> _WHAT YOU HAVE TO DO_:
Every line from the one with "O 4.04 1.26 -9.731" to the one with "Al -4.789 2.753 -6.27", including those two, is to be copied exactly; all other lines of the entries below are left out.
□ □ □
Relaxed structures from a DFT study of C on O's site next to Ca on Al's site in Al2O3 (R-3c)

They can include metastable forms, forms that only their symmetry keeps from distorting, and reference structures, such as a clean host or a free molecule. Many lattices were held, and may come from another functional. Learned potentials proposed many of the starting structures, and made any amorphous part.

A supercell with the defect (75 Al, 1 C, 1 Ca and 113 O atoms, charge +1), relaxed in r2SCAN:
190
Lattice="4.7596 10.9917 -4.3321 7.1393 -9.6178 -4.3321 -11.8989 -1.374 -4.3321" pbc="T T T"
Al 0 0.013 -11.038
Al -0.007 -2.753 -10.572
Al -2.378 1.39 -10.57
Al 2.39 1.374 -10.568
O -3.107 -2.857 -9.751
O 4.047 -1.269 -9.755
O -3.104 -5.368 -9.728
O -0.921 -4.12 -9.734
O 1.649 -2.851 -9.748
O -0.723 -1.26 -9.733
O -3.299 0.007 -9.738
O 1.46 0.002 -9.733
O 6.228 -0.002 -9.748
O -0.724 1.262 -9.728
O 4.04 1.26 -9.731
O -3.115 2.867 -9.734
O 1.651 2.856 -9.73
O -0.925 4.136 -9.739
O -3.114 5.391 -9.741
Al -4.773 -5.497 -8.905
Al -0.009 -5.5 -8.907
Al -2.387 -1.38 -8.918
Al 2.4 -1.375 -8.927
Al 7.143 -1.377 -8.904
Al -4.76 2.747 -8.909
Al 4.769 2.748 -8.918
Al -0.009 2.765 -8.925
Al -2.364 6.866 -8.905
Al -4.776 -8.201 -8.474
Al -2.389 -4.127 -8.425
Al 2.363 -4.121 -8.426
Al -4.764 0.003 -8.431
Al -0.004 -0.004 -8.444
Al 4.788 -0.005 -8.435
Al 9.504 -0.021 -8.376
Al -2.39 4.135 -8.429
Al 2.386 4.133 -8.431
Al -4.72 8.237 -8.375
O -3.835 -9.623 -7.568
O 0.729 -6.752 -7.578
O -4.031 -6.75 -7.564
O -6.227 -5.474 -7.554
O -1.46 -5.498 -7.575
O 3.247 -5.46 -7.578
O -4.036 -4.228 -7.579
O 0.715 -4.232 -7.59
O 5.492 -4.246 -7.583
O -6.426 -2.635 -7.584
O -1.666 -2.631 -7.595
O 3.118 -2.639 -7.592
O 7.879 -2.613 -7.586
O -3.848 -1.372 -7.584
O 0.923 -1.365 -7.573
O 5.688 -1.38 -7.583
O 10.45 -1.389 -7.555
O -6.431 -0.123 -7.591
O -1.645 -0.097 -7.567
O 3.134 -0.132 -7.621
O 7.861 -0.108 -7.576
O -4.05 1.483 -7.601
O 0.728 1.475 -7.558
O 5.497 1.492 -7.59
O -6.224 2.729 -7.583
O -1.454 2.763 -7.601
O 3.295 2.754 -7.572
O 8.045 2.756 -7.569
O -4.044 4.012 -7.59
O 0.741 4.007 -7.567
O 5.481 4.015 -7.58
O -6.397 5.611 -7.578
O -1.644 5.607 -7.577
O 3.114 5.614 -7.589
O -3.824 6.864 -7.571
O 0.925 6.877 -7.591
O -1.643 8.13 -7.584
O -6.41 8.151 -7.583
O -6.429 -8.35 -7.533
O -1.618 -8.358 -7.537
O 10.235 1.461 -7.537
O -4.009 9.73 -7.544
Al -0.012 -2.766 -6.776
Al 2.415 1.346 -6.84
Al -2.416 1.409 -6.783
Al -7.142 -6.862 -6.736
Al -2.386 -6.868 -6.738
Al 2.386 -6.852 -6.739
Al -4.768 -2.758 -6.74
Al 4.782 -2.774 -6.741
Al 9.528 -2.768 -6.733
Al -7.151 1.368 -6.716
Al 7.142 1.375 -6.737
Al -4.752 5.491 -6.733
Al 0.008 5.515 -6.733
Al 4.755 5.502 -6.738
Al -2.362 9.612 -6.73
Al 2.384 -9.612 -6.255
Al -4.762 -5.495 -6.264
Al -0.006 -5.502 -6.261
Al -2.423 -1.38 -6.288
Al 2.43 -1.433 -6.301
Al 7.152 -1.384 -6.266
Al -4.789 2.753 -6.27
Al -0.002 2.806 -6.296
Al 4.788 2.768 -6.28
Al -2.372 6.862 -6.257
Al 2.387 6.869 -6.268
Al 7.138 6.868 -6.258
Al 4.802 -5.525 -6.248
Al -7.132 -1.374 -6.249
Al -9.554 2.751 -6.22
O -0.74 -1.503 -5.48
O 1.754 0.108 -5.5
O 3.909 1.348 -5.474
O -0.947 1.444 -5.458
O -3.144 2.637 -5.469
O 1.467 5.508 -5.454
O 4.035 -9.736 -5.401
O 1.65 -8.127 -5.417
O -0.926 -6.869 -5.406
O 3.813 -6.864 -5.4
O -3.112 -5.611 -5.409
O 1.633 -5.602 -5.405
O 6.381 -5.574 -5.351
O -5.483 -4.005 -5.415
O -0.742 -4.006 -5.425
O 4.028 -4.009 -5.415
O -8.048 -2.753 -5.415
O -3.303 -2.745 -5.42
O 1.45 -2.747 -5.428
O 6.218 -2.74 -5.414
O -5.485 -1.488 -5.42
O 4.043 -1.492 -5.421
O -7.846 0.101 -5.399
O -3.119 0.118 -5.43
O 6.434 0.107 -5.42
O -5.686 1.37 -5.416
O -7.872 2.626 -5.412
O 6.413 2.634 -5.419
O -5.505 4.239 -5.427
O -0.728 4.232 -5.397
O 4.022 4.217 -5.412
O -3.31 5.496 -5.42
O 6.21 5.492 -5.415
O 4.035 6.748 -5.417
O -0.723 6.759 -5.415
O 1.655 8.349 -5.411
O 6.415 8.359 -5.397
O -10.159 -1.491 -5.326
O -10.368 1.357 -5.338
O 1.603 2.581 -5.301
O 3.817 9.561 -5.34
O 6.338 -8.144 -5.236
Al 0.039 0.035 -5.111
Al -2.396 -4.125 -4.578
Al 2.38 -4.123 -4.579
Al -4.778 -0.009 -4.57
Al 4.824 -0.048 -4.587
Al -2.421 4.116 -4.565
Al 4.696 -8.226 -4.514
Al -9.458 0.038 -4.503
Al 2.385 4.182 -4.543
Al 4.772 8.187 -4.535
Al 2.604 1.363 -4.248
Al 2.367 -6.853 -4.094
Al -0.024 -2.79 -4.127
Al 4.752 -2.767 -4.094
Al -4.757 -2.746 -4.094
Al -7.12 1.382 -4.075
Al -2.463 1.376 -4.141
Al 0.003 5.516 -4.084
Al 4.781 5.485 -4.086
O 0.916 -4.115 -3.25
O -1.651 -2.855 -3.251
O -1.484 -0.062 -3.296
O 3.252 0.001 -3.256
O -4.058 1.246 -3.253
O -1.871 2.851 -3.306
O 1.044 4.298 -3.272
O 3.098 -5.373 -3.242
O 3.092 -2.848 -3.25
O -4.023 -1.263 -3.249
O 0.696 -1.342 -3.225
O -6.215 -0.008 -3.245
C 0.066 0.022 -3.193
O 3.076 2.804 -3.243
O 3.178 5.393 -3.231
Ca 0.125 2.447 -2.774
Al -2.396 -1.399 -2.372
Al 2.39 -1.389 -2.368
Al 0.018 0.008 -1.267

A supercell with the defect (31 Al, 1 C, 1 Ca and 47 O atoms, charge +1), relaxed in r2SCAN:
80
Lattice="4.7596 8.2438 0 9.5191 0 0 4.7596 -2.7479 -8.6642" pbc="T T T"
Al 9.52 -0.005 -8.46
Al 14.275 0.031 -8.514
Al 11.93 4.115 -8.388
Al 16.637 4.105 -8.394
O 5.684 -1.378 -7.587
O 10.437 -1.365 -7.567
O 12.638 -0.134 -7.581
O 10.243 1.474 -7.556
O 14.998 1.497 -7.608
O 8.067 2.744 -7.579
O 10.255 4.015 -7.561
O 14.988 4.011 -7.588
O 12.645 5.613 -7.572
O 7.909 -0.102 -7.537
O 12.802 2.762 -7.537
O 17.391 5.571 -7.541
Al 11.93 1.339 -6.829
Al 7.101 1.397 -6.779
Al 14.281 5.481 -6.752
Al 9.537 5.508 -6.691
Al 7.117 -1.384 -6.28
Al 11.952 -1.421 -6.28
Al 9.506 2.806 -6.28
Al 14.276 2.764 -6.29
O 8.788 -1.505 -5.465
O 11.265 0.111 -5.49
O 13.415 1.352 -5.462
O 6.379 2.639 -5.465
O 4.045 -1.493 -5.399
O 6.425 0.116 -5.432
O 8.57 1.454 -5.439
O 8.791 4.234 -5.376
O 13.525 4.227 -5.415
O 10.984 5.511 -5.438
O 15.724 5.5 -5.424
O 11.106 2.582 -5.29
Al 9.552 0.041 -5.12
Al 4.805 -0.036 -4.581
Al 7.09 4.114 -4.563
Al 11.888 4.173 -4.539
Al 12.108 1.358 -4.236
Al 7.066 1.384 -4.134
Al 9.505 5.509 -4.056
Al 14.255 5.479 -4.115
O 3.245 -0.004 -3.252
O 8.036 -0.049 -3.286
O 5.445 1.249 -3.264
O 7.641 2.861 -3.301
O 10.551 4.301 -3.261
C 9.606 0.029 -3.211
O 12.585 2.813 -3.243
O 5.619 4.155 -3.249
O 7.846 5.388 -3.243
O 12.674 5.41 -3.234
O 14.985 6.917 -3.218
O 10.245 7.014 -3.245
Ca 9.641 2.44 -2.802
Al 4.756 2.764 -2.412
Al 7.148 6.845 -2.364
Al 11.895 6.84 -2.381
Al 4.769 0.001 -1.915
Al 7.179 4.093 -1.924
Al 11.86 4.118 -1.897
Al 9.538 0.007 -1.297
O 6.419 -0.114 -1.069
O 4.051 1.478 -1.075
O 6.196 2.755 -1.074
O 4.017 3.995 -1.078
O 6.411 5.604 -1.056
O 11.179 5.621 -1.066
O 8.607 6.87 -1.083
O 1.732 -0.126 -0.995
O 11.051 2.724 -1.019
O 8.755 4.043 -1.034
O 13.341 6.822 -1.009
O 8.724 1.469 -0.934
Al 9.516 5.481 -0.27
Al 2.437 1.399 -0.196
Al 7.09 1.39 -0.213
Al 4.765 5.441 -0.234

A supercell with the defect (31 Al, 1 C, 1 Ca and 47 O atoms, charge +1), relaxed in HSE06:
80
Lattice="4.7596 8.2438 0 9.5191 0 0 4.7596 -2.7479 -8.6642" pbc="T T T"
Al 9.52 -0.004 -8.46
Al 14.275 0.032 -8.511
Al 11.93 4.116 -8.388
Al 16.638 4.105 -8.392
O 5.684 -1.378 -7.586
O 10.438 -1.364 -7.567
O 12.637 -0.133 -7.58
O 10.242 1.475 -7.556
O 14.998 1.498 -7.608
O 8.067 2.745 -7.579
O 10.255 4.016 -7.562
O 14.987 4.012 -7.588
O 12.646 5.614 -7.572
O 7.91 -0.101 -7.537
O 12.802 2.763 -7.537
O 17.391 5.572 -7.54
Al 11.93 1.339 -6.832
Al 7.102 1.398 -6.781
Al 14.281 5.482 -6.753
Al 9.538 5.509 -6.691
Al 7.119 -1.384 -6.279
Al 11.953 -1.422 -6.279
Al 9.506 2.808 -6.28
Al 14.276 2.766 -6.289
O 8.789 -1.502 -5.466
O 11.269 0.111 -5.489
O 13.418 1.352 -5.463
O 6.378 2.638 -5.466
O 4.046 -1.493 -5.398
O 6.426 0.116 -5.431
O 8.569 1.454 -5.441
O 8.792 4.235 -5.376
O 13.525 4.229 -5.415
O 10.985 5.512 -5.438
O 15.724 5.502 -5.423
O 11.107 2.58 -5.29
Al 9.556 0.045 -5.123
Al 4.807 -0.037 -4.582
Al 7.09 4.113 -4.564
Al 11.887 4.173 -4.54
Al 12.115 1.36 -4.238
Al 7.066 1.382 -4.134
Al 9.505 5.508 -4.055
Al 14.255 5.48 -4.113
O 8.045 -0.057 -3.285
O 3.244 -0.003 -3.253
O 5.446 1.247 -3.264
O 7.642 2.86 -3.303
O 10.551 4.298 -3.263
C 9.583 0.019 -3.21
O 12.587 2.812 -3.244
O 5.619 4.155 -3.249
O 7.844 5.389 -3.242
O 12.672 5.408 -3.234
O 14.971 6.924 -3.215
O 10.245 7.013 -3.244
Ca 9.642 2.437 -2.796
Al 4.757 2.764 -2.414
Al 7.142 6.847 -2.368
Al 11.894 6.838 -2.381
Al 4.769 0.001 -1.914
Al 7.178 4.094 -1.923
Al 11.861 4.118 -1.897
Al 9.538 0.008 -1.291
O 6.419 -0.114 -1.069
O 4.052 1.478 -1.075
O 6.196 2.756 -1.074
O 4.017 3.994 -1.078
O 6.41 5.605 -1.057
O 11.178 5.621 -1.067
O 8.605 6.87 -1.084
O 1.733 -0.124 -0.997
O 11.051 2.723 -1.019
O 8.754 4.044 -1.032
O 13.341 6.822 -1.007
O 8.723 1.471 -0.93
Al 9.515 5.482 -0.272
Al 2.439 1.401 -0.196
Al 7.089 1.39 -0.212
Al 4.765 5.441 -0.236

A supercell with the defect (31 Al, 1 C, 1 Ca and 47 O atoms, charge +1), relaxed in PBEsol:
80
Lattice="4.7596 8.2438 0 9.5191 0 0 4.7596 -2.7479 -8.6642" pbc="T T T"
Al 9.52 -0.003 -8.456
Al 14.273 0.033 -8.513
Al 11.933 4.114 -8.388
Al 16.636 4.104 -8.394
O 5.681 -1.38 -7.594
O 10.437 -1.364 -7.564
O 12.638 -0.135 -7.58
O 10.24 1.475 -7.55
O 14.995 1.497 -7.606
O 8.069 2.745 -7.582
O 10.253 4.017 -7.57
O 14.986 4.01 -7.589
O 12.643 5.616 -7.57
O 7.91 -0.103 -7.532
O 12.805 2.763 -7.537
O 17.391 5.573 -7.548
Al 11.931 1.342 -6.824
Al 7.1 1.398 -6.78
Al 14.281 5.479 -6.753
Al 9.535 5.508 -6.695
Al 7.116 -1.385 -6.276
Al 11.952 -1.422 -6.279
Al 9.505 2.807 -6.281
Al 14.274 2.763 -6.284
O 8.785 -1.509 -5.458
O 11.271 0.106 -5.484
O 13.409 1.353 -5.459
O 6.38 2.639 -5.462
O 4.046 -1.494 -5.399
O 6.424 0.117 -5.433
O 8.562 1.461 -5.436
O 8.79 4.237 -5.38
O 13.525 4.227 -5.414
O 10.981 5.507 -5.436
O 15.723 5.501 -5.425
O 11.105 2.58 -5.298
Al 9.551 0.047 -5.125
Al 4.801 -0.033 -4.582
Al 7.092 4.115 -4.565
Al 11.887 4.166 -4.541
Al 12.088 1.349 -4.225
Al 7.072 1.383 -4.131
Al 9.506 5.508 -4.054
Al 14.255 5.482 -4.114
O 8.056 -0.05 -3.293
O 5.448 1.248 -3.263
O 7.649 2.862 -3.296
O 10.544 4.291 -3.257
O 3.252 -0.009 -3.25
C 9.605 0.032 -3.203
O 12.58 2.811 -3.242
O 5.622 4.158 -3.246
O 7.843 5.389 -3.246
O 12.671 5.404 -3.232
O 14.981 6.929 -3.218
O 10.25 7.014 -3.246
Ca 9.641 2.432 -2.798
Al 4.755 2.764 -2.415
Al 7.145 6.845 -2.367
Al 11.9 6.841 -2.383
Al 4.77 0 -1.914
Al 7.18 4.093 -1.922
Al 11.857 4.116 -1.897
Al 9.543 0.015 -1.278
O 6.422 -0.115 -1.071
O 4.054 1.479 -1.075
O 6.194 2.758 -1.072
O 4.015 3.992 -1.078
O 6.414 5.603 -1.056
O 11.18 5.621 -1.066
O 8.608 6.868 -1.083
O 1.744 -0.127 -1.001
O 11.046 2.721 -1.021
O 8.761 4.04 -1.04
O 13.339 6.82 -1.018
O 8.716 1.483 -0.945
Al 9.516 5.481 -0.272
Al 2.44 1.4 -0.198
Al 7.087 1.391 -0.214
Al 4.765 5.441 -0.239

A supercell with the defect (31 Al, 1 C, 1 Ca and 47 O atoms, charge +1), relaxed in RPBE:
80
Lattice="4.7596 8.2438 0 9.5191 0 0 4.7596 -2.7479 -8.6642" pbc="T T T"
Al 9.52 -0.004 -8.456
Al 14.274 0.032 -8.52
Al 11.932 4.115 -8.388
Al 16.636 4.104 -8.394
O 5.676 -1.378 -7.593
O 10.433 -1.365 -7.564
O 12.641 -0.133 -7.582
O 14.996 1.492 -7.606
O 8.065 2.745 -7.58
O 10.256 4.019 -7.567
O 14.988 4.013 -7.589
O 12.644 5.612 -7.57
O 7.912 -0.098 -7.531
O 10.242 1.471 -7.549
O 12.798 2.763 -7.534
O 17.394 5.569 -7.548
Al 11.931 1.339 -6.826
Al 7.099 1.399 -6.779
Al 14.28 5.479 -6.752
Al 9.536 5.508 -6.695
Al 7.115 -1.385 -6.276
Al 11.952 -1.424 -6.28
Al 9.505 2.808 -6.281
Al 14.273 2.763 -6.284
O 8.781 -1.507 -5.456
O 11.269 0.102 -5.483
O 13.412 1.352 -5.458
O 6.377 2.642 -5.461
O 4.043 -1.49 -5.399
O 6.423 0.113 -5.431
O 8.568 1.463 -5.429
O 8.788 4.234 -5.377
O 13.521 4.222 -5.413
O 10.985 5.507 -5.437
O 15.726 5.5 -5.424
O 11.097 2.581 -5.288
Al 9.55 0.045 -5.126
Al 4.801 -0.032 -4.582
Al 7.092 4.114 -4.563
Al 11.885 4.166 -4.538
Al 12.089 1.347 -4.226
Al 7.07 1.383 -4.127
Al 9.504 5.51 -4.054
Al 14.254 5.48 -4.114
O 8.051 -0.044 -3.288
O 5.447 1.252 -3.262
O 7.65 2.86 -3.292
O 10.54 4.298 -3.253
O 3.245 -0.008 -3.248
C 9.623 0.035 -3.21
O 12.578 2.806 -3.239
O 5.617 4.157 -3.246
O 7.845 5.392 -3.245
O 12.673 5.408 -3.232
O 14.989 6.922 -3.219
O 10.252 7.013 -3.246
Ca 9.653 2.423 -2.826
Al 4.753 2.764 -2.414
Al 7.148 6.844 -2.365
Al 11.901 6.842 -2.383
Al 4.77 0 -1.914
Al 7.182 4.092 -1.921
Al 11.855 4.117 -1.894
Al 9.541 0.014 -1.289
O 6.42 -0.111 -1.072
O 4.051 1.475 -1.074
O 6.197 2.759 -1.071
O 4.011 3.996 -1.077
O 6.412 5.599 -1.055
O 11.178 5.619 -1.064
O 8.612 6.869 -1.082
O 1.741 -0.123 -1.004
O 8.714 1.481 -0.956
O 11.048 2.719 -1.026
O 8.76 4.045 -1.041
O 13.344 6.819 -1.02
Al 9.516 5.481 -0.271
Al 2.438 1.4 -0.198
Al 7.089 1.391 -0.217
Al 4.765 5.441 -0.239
□ □ □
> _EXERCISE RESULT_:
O 4.04 1.26 -9.731
O -3.115 2.867 -9.734
O 1.651 2.856 -9.73
O -0.925 4.136 -9.739
O -3.114 5.391 -9.741
Al -4.773 -5.497 -8.905
Al -0.009 -5.5 -8.907
Al -2.387 -1.38 -8.918
Al 2.4 -1.375 -8.927
Al 7.143 -1.377 -8.904
Al -4.76 2.747 -8.909
Al 4.769 2.748 -8.918
Al -0.009 2.765 -8.925
Al -2.364 6.866 -8.905
Al -4.776 -8.201 -8.474
Al -2.389 -4.127 -8.425
Al 2.363 -4.121 -8.426
Al -4.764 0.003 -8.431
Al -0.004 -0.004 -8.444
Al 4.788 -0.005 -8.435
Al 9.504 -0.021 -8.376
Al -2.39 4.135 -8.429
Al 2.386 4.133 -8.431
Al -4.72 8.237 -8.375
O -3.835 -9.623 -7.568
O 0.729 -6.752 -7.578
O -4.031 -6.75 -7.564
O -6.227 -5.474 -7.554
O -1.46 -5.498 -7.575
O 3.247 -5.46 -7.578
O -4.036 -4.228 -7.579
O 0.715 -4.232 -7.59
O 5.492 -4.246 -7.583
O -6.426 -2.635 -7.584
O -1.666 -2.631 -7.595
O 3.118 -2.639 -7.592
O 7.879 -2.613 -7.586
O -3.848 -1.372 -7.584
O 0.923 -1.365 -7.573
O 5.688 -1.38 -7.583
O 10.45 -1.389 -7.555
O -6.431 -0.123 -7.591
O -1.645 -0.097 -7.567
O 3.134 -0.132 -7.621
O 7.861 -0.108 -7.576
O -4.05 1.483 -7.601
O 0.728 1.475 -7.558
O 5.497 1.492 -7.59
O -6.224 2.729 -7.583
O -1.454 2.763 -7.601
O 3.295 2.754 -7.572
O 8.045 2.756 -7.569
O -4.044 4.012 -7.59
O 0.741 4.007 -7.567
O 5.481 4.015 -7.58
O -6.397 5.611 -7.578
O -1.644 5.607 -7.577
O 3.114 5.614 -7.589
O -3.824 6.864 -7.571
O 0.925 6.877 -7.591
O -1.643 8.13 -7.584
O -6.41 8.151 -7.583
O -6.429 -8.35 -7.533
O -1.618 -8.358 -7.537
O 10.235 1.461 -7.537
O -4.009 9.73 -7.544
Al -0.012 -2.766 -6.776
Al 2.415 1.346 -6.84
Al -2.416 1.409 -6.783
Al -7.142 -6.862 -6.736
Al -2.386 -6.868 -6.738
Al 2.386 -6.852 -6.739
Al -4.768 -2.758 -6.74
Al 4.782 -2.774 -6.741
Al 9.528 -2.768 -6.733
Al -7.151 1.368 -6.716
Al 7.142 1.375 -6.737
Al -4.752 5.491 -6.733
Al 0.008 5.515 -6.733
Al 4.755 5.502 -6.738
Al -2.362 9.612 -6.73
Al 2.384 -9.612 -6.255
Al -4.762 -5.495 -6.264
Al -0.006 -5.502 -6.261
Al -2.423 -1.38 -6.288
Al 2.43 -1.433 -6.301
Al 7.152 -1.384 -6.266
Al -4.789 2.753 -6.27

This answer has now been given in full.